§ Goal of the exercise: Transcribe exactly the first line of the listing below and each line that follows it, ending with the line that contains "MgSiP2 (I-42d), Rh", and omit the remainder.

§ Supplied information:
Segment Open
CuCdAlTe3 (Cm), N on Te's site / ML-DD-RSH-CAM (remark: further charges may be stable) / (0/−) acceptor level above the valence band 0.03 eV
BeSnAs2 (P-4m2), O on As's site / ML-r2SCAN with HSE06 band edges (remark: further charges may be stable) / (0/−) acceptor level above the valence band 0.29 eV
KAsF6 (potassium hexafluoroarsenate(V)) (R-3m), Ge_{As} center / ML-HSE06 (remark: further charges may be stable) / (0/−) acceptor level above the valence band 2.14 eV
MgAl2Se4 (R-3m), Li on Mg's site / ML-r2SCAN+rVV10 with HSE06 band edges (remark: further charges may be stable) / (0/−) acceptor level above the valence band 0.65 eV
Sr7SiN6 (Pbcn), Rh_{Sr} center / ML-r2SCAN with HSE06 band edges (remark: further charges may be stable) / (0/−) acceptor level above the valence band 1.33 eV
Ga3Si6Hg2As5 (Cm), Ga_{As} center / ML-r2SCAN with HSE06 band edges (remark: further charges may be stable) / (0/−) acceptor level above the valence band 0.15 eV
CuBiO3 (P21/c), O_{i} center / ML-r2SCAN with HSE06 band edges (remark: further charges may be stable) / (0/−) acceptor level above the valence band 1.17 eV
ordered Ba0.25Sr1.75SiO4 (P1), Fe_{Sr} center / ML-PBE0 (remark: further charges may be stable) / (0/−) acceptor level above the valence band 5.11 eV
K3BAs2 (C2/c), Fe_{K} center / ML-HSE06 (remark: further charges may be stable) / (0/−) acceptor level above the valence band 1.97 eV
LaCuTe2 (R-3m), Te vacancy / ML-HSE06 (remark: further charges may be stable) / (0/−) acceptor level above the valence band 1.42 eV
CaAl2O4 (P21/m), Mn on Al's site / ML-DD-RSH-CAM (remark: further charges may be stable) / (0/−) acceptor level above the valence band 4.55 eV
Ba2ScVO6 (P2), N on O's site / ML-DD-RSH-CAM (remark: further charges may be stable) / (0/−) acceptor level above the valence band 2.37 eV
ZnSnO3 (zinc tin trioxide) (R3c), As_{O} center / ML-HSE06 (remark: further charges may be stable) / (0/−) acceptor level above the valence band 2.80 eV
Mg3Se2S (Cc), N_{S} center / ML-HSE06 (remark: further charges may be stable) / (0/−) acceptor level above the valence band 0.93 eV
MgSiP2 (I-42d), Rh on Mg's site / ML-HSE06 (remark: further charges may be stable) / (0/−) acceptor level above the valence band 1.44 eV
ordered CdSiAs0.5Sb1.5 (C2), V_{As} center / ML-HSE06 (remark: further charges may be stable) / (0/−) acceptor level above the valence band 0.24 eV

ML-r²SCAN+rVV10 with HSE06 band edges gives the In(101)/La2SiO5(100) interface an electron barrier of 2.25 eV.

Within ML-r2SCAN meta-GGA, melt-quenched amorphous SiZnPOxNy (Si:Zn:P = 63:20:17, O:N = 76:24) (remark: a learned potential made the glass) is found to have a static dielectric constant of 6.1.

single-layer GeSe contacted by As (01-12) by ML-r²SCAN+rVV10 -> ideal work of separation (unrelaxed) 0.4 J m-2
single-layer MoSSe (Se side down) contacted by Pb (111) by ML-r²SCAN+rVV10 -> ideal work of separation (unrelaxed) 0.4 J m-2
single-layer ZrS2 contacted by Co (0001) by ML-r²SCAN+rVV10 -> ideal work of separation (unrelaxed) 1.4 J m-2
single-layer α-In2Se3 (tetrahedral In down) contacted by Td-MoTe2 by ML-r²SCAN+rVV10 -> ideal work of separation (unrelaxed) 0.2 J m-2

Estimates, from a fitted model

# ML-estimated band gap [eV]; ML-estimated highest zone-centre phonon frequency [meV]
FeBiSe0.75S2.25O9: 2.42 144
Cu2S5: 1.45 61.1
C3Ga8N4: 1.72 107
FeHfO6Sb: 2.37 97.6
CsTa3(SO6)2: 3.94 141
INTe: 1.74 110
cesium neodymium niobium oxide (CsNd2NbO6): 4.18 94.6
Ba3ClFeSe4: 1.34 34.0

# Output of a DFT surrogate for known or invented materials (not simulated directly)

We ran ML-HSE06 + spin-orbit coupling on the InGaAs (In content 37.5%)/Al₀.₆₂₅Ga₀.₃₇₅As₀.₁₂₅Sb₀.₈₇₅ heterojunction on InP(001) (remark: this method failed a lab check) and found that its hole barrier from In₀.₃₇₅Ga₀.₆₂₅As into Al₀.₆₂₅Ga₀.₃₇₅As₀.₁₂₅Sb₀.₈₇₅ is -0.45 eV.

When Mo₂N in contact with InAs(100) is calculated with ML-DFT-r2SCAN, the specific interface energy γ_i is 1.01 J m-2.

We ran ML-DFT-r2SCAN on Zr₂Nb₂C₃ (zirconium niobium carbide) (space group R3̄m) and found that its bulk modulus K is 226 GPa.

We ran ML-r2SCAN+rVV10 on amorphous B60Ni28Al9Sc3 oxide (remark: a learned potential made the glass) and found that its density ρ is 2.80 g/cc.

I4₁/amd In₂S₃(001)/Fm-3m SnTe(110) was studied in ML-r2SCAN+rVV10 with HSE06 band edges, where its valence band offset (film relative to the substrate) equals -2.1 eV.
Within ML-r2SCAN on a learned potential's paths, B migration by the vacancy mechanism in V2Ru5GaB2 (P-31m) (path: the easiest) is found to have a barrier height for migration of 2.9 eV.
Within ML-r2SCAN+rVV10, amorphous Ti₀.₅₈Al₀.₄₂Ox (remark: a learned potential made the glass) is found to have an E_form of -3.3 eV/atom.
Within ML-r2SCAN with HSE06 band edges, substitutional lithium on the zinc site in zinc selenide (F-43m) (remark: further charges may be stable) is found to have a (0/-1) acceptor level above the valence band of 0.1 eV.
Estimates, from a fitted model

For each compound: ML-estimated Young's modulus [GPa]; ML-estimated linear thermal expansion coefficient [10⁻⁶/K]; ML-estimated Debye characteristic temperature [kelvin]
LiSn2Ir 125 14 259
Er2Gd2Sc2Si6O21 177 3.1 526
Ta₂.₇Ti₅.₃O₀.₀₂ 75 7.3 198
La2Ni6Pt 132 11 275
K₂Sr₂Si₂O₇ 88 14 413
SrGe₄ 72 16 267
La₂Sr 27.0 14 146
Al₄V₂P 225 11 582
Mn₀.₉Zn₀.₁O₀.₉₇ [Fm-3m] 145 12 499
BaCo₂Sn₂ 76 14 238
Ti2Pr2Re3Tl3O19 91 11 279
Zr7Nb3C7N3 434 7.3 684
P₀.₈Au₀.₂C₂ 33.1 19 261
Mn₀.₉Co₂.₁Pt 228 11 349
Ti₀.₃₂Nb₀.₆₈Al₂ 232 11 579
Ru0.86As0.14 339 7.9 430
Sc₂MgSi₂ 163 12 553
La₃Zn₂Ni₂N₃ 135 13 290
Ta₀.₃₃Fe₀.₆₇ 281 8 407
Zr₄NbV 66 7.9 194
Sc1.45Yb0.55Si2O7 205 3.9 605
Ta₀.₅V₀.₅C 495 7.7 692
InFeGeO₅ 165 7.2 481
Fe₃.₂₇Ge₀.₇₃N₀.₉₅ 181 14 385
Segment Closed
§ The answer:
CuCdAlTe3 (Cm), N on Te's site / ML-DD-RSH-CAM (remark: further charges may be stable) / (0/−) acceptor level above the valence band 0.03 eV
BeSnAs2 (P-4m2), O on As's site / ML-r2SCAN with HSE06 band edges (remark: further charges may be stable) / (0/−) acceptor level above the valence band 0.29 eV
KAsF6 (potassium hexafluoroarsenate(V)) (R-3m), Ge_{As} center / ML-HSE06 (remark: further charges may be stable) / (0/−) acceptor level above the valence band 2.14 eV
MgAl2Se4 (R-3m), Li on Mg's site / ML-r2SCAN+rVV10 with HSE06 band edges (remark: further charges may be stable) / (0/−) acceptor level above the valence band 0.65 eV
Sr7SiN6 (Pbcn), Rh_{Sr} center / ML-r2SCAN with HSE06 band edges (remark: further charges may be stable) / (0/−) acceptor level above the valence band 1.33 eV
Ga3Si6Hg2As5 (Cm), Ga_{As} center / ML-r2SCAN with HSE06 band edges (remark: further charges may be stable) / (0/−) acceptor level above the valence band 0.15 eV
CuBiO3 (P21/c), O_{i} center / ML-r2SCAN with HSE06 band edges (remark: further charges may be stable) / (0/−) acceptor level above the valence band 1.17 eV
ordered Ba0.25Sr1.75SiO4 (P1), Fe_{Sr} center / ML-PBE0 (remark: further charges may be stable) / (0/−) acceptor level above the valence band 5.11 eV
K3BAs2 (C2/c), Fe_{K} center / ML-HSE06 (remark: further charges may be stable) / (0/−) acceptor level above the valence band 1.97 eV
LaCuTe2 (R-3m), Te vacancy / ML-HSE06 (remark: further charges may be stable) / (0/−) acceptor level above the valence band 1.42 eV
CaAl2O4 (P21/m), Mn on Al's site / ML-DD-RSH-CAM (remark: further charges may be stable) / (0/−) acceptor level above the valence band 4.55 eV
Ba2ScVO6 (P2), N on O's site / ML-DD-RSH-CAM (remark: further charges may be stable) / (0/−) acceptor level above the valence band 2.37 eV
ZnSnO3 (zinc tin trioxide) (R3c), As_{O} center / ML-HSE06 (remark: further charges may be stable) / (0/−) acceptor level above the valence band 2.80 eV
Mg3Se2S (Cc), N_{S} center / ML-HSE06 (remark: further charges may be stable) / (0/−) acceptor level above the valence band 0.93 eV
MgSiP2 (I-42d), Rh on Mg's site / ML-HSE06 (remark: further charges may be stable) / (0/−) acceptor level above the valence band 1.44 eV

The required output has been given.